Exercise instructions:
Each line below from the one containing "Si 0.946 0.346 7.506" through the one containing "Si 6.58 3.574 15.026" is to be given again exactly, and no line outside that span.

(Dataset extract Opens)

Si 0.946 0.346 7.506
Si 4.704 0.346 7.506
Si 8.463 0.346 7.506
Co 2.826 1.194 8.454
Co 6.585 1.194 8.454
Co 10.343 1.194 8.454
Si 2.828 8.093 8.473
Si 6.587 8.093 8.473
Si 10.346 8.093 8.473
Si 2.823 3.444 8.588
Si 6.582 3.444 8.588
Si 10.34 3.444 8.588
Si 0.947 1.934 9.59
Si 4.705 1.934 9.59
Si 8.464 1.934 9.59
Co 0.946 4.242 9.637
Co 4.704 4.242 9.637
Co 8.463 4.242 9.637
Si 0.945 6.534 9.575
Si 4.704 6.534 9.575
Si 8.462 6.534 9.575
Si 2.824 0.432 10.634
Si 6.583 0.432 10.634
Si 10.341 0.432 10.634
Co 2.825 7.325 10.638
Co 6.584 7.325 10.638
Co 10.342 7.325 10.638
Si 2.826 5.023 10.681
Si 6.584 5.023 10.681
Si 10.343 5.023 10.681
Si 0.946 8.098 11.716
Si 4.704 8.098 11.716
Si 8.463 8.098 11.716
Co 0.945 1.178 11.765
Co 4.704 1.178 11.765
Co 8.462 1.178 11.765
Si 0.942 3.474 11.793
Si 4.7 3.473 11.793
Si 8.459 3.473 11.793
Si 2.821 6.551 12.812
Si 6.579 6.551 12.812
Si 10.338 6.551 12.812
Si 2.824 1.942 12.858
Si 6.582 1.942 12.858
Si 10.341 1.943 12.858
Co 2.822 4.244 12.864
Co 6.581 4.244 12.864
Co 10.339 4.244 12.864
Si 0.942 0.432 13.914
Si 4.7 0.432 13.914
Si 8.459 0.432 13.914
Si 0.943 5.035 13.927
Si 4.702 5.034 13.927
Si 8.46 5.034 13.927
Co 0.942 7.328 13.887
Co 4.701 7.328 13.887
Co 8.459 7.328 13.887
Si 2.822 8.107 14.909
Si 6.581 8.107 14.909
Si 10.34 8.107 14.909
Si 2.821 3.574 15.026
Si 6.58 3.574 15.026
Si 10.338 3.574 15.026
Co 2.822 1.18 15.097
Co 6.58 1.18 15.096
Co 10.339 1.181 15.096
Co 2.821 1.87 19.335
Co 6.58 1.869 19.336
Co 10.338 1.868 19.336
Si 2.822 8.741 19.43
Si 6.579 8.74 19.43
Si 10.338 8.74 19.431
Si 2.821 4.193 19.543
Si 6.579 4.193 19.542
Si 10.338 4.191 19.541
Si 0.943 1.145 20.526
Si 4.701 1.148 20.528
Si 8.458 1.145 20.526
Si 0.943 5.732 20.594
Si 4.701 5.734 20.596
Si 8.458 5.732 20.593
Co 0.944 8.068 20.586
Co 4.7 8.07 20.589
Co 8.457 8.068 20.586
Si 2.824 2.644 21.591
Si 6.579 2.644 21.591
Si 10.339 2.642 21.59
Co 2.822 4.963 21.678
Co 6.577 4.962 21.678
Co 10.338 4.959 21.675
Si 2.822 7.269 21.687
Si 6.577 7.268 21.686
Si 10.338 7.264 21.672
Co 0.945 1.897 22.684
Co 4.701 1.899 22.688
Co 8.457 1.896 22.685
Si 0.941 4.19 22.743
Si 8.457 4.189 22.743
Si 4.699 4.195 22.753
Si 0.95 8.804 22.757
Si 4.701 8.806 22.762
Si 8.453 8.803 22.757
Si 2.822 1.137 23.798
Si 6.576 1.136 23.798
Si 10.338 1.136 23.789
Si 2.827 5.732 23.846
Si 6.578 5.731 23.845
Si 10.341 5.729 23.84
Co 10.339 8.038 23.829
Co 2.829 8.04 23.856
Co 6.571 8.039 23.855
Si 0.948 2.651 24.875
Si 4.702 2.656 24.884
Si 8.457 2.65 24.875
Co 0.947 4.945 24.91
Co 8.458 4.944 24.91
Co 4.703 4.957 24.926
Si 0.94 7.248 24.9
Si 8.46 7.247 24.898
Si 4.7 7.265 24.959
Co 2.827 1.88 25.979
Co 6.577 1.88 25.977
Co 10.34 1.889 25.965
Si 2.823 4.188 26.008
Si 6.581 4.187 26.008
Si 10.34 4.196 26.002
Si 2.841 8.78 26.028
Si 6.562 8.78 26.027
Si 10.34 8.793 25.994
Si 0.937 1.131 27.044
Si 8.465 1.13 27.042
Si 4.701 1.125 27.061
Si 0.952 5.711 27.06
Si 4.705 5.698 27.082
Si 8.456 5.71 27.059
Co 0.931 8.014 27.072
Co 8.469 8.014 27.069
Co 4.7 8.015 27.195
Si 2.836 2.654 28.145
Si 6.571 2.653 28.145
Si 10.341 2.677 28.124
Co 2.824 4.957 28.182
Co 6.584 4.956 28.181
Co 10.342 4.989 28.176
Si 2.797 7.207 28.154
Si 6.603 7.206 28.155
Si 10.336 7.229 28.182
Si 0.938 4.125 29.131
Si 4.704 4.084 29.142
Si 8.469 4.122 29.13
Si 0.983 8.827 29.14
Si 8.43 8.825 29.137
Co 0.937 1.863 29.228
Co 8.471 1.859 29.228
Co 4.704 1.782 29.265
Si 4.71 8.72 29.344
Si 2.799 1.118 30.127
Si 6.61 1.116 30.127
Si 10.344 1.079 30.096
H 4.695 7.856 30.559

(Dataset extract Closes)
(Dataset extract Opens)

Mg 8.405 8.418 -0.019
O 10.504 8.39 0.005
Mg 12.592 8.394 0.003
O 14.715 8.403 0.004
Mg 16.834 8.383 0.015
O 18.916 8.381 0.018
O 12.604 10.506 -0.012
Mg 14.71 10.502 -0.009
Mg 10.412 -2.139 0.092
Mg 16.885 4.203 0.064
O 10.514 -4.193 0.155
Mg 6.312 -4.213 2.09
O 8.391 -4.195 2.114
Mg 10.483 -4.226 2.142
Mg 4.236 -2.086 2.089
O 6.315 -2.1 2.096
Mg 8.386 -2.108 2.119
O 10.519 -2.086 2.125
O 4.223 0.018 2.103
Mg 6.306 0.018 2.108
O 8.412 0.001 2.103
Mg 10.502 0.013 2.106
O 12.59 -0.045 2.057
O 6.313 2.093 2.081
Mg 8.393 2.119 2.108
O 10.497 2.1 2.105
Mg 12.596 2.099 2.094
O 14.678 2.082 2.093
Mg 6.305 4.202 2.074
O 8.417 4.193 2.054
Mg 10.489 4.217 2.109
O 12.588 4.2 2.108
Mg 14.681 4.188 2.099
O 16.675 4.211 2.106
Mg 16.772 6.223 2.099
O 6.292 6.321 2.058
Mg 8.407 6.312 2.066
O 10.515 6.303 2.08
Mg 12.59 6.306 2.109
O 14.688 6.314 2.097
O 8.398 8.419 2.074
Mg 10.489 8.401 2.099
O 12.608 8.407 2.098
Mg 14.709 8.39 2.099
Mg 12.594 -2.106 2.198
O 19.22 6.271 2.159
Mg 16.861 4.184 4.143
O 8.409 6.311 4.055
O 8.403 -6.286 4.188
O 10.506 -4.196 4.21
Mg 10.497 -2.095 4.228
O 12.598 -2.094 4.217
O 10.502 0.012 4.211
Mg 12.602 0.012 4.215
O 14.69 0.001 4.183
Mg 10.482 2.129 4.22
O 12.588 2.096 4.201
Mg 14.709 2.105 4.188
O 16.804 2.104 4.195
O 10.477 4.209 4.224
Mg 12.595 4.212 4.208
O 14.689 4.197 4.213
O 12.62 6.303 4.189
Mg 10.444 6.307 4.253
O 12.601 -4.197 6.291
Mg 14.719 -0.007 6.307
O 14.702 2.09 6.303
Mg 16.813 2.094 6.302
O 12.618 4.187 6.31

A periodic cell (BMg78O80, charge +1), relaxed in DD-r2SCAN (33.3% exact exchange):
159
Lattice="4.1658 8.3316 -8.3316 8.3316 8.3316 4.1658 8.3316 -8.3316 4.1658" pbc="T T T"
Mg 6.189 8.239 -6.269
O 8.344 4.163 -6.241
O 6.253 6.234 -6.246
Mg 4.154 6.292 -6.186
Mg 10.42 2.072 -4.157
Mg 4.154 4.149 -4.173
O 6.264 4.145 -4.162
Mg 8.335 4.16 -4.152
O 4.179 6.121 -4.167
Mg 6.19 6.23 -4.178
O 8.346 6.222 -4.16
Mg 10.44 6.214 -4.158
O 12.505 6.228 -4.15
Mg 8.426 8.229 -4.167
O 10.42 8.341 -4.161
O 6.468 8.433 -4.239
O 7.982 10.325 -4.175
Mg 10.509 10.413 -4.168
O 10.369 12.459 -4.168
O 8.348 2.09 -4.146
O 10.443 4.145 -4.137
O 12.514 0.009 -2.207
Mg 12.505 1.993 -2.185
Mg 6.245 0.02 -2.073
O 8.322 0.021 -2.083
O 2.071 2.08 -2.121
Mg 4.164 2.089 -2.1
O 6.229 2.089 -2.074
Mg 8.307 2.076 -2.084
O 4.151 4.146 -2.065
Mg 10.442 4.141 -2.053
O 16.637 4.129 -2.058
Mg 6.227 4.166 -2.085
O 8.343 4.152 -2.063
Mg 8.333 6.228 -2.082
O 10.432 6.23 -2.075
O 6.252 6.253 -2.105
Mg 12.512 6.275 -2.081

(Dataset extract Closes)

Written reply:
Si 0.946 0.346 7.506
Si 4.704 0.346 7.506
Si 8.463 0.346 7.506
Co 2.826 1.194 8.454
Co 6.585 1.194 8.454
Co 10.343 1.194 8.454
Si 2.828 8.093 8.473
Si 6.587 8.093 8.473
Si 10.346 8.093 8.473
Si 2.823 3.444 8.588
Si 6.582 3.444 8.588
Si 10.34 3.444 8.588
Si 0.947 1.934 9.59
Si 4.705 1.934 9.59
Si 8.464 1.934 9.59
Co 0.946 4.242 9.637
Co 4.704 4.242 9.637
Co 8.463 4.242 9.637
Si 0.945 6.534 9.575
Si 4.704 6.534 9.575
Si 8.462 6.534 9.575
Si 2.824 0.432 10.634
Si 6.583 0.432 10.634
Si 10.341 0.432 10.634
Co 2.825 7.325 10.638
Co 6.584 7.325 10.638
Co 10.342 7.325 10.638
Si 2.826 5.023 10.681
Si 6.584 5.023 10.681
Si 10.343 5.023 10.681
Si 0.946 8.098 11.716
Si 4.704 8.098 11.716
Si 8.463 8.098 11.716
Co 0.945 1.178 11.765
Co 4.704 1.178 11.765
Co 8.462 1.178 11.765
Si 0.942 3.474 11.793
Si 4.7 3.473 11.793
Si 8.459 3.473 11.793
Si 2.821 6.551 12.812
Si 6.579 6.551 12.812
Si 10.338 6.551 12.812
Si 2.824 1.942 12.858
Si 6.582 1.942 12.858
Si 10.341 1.943 12.858
Co 2.822 4.244 12.864
Co 6.581 4.244 12.864
Co 10.339 4.244 12.864
Si 0.942 0.432 13.914
Si 4.7 0.432 13.914
Si 8.459 0.432 13.914
Si 0.943 5.035 13.927
Si 4.702 5.034 13.927
Si 8.46 5.034 13.927
Co 0.942 7.328 13.887
Co 4.701 7.328 13.887
Co 8.459 7.328 13.887
Si 2.822 8.107 14.909
Si 6.581 8.107 14.909
Si 10.34 8.107 14.909
Si 2.821 3.574 15.026
Si 6.58 3.574 15.026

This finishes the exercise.